**Work request:**
Of the entries below, return exactly those lines that fall between the one containing "3.596 μ_B |" and the one containing "energy -37.55 % |", the two end lines included.

Segment Start: Record excerpts

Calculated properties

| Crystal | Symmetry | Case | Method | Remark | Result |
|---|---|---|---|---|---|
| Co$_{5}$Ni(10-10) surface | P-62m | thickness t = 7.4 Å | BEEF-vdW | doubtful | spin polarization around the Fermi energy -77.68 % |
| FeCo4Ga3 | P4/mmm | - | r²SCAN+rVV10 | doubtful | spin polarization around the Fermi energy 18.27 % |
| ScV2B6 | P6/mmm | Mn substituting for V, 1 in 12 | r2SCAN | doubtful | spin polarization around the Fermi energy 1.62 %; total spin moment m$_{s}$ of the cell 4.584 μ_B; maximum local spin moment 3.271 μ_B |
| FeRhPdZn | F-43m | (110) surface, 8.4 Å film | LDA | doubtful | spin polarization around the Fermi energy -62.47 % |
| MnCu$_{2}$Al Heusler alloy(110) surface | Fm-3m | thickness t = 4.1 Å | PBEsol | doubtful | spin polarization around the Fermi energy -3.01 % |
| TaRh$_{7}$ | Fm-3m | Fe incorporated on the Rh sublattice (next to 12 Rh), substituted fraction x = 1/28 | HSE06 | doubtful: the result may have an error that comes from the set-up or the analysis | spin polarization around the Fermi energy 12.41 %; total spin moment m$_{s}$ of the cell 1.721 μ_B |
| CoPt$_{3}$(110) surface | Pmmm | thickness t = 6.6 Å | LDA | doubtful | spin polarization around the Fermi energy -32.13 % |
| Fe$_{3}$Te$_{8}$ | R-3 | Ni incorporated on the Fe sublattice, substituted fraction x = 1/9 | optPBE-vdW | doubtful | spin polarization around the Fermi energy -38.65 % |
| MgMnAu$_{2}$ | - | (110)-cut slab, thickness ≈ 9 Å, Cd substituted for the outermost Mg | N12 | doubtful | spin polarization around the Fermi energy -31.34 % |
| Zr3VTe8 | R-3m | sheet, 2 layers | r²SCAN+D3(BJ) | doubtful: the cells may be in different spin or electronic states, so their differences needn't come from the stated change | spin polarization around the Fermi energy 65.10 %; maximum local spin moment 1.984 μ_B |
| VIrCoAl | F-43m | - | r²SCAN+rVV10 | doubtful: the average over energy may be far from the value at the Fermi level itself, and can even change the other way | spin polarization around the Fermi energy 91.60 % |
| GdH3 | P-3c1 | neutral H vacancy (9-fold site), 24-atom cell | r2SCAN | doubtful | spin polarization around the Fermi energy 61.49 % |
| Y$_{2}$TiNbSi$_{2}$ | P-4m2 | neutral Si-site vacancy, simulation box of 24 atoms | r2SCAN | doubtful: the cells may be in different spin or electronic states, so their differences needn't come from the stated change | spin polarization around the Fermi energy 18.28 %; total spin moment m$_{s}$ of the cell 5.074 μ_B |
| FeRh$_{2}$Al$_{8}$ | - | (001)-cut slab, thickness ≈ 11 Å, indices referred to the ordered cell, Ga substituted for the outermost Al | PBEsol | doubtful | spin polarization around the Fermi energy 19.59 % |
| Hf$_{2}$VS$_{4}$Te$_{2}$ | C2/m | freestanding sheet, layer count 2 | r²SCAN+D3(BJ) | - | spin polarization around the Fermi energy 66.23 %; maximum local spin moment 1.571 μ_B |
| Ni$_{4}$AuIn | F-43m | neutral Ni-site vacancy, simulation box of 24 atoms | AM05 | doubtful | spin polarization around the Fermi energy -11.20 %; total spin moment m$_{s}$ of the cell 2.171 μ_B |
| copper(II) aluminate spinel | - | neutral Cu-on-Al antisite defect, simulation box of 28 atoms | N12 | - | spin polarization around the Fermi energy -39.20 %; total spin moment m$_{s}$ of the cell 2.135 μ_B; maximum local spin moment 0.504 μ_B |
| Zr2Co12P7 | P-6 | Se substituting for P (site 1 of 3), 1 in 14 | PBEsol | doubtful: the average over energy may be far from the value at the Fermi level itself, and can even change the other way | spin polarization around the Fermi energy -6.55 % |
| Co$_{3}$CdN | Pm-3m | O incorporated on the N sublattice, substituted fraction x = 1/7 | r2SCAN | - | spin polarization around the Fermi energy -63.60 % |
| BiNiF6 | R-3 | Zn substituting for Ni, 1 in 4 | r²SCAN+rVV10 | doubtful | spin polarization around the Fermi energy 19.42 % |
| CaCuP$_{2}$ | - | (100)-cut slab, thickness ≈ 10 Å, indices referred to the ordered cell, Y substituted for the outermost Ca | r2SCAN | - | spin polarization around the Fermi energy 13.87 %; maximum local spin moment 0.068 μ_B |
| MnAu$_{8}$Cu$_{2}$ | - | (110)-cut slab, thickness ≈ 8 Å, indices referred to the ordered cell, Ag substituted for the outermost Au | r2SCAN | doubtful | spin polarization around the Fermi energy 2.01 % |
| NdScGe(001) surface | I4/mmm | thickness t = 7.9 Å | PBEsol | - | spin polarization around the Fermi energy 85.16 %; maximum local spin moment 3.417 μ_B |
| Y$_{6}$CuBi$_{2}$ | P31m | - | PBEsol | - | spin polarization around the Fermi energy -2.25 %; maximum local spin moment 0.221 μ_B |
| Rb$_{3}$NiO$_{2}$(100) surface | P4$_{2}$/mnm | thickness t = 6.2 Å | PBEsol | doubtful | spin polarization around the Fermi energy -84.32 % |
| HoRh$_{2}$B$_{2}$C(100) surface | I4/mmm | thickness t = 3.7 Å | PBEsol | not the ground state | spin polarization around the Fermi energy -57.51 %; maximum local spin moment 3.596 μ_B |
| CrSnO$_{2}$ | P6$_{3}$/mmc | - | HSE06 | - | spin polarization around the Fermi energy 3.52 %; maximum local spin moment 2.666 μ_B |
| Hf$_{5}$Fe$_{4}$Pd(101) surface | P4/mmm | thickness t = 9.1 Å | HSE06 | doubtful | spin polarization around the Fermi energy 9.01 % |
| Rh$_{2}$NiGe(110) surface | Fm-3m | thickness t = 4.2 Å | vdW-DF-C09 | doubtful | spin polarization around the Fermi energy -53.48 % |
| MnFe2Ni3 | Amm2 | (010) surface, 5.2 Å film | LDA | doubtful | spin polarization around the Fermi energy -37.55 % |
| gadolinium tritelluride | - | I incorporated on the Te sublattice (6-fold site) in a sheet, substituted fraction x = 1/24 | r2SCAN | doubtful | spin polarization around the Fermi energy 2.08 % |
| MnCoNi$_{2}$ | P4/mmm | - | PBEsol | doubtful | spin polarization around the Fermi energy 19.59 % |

Segment End: Record excerpts
Segment Start: Record excerpts

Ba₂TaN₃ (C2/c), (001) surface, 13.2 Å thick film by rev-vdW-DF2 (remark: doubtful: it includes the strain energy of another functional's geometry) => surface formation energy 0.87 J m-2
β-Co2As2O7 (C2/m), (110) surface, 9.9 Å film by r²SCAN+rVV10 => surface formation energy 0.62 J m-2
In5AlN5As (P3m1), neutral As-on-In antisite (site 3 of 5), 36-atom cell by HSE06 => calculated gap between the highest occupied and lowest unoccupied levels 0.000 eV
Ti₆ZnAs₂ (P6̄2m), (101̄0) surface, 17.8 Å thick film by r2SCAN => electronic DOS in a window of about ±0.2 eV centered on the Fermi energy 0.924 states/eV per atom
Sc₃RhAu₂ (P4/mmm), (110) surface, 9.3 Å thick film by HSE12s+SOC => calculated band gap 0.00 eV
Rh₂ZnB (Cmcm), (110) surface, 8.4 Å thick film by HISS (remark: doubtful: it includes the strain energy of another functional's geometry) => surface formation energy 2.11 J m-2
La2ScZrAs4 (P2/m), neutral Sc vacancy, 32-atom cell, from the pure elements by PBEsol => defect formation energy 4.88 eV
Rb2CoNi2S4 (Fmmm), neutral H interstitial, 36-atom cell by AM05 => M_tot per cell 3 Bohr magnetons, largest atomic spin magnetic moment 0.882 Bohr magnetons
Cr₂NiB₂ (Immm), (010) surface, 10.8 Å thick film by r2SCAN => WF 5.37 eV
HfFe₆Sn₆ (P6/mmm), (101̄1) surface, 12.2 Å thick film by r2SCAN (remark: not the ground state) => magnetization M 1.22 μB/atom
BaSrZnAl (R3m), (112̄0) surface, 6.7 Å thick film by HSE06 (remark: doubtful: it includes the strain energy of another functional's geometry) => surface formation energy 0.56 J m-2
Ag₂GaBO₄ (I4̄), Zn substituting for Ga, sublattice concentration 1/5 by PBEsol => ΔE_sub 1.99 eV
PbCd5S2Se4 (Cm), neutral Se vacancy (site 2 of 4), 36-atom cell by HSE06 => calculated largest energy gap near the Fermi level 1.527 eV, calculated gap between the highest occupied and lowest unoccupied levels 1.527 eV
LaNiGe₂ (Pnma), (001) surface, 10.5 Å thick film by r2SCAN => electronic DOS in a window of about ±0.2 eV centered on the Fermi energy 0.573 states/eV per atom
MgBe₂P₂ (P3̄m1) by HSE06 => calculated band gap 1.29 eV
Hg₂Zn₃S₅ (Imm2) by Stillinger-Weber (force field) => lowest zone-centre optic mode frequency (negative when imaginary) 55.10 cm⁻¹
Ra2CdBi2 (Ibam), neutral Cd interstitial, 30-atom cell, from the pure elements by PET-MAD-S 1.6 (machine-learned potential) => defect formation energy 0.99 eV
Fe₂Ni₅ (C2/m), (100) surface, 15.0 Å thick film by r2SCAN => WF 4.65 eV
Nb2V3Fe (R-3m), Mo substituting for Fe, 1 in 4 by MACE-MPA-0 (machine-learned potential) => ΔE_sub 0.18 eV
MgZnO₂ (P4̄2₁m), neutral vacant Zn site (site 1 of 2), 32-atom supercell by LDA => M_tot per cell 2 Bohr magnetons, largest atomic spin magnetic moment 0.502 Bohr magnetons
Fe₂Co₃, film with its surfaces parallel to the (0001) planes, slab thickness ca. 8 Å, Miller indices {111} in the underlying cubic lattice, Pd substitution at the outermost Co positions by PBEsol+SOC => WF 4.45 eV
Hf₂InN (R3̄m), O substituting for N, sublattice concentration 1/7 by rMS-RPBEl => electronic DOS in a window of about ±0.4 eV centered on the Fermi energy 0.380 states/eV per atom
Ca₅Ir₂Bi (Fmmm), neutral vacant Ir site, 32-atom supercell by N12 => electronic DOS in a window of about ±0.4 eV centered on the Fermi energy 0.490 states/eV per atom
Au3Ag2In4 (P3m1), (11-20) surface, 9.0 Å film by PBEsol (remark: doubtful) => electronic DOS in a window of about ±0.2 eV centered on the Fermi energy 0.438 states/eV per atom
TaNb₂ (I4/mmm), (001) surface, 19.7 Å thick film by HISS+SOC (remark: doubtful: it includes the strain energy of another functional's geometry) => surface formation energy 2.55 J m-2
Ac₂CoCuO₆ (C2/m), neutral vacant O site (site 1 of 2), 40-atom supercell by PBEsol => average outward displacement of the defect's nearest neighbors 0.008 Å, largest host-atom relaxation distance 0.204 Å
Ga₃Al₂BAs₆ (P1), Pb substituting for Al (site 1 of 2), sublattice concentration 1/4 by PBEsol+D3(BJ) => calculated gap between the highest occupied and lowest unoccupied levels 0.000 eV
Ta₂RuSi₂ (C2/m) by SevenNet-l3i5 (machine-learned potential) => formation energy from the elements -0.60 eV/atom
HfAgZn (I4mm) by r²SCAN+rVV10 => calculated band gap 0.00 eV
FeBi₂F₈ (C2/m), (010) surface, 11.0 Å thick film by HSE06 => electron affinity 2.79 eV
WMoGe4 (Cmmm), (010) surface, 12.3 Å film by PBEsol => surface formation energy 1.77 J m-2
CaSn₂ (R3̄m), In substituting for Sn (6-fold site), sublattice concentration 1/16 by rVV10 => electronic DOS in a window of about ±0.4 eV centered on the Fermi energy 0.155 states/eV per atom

Segment End: Record excerpts

**Your response:**
| HoRh$_{2}$B$_{2}$C(100) surface | I4/mmm | thickness t = 3.7 Å | PBEsol | not the ground state | spin polarization around the Fermi energy -57.51 %; maximum local spin moment 3.596 μ_B |
| CrSnO$_{2}$ | P6$_{3}$/mmc | - | HSE06 | - | spin polarization around the Fermi energy 3.52 %; maximum local spin moment 2.666 μ_B |
| Hf$_{5}$Fe$_{4}$Pd(101) surface | P4/mmm | thickness t = 9.1 Å | HSE06 | doubtful | spin polarization around the Fermi energy 9.01 % |
| Rh$_{2}$NiGe(110) surface | Fm-3m | thickness t = 4.2 Å | vdW-DF-C09 | doubtful | spin polarization around the Fermi energy -53.48 % |
| MnFe2Ni3 | Amm2 | (010) surface, 5.2 Å film | LDA | doubtful | spin polarization around the Fermi energy -37.55 % |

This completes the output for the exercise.